### WORK ORDER
Copy out the first line of the listing and every line after it, exactly, until you have copied the line containing "When Sr2VS4 (I4/mmm)".

### DATA PROVIDED
****
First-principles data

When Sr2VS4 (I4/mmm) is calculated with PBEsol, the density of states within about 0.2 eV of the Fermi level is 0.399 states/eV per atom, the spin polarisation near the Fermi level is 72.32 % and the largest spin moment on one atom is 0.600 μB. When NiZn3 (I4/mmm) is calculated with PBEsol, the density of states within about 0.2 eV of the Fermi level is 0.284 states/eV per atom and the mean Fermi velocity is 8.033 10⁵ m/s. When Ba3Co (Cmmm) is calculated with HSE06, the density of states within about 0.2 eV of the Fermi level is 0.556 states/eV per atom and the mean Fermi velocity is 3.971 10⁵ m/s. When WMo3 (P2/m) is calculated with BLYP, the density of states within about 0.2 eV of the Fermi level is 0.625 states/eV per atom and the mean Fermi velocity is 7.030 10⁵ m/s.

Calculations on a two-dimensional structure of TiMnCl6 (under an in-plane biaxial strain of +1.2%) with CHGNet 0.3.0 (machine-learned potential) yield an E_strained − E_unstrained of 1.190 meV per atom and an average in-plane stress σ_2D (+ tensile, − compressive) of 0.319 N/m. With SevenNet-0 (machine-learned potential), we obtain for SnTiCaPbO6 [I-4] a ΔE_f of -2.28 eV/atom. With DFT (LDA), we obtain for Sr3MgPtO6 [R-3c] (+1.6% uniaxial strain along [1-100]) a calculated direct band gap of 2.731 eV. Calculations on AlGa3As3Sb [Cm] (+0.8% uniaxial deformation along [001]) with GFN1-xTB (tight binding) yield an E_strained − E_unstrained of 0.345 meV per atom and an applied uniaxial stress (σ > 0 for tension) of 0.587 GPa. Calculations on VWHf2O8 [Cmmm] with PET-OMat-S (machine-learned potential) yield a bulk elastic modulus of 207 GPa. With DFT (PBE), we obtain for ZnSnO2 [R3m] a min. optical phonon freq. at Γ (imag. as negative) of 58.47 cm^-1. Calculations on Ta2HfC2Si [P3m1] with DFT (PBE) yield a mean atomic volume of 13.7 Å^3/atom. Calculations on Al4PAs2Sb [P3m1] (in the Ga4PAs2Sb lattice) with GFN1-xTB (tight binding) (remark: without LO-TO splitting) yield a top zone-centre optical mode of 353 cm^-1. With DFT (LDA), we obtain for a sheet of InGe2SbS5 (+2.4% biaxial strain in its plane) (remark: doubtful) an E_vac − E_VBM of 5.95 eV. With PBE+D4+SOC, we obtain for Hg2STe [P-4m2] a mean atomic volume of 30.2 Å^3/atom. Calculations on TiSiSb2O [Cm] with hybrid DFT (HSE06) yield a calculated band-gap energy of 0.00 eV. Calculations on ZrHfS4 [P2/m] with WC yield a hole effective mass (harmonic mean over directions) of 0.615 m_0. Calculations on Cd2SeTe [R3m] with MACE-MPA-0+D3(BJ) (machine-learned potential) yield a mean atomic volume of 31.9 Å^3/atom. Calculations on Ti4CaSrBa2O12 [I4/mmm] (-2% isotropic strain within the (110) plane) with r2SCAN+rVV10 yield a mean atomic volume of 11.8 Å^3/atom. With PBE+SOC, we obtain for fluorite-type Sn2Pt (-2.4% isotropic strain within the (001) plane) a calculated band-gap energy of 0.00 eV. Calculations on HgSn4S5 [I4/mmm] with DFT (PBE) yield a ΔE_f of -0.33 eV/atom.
****
### WRITTEN ANSWER
First-principles data

When Sr2VS4 (I4/mmm) is calculated with PBEsol, the density of states within about 0.2 eV of the Fermi level is 0.399 states/eV per atom, the spin polarisation near the Fermi level is 72.32 % and the largest spin moment on one atom is 0.600 μB. When NiZn3 (I4/mmm) is calculated with PBEsol, the density of states within about 0.2 eV of the Fermi level is 0.284 states/eV per atom and the mean Fermi velocity is 8.033 10⁵ m/s. When Ba3Co (Cmmm) is calculated with HSE06, the density of states within about 0.2 eV of the Fermi level is 0.556 states/eV per atom and the mean Fermi velocity is 3.971 10⁵ m/s. When WMo3 (P2/m) is calculated with BLYP, the density of states within about 0.2 eV of the Fermi level is 0.625 states/eV per atom and the mean Fermi velocity is 7.030 10⁵ m/s.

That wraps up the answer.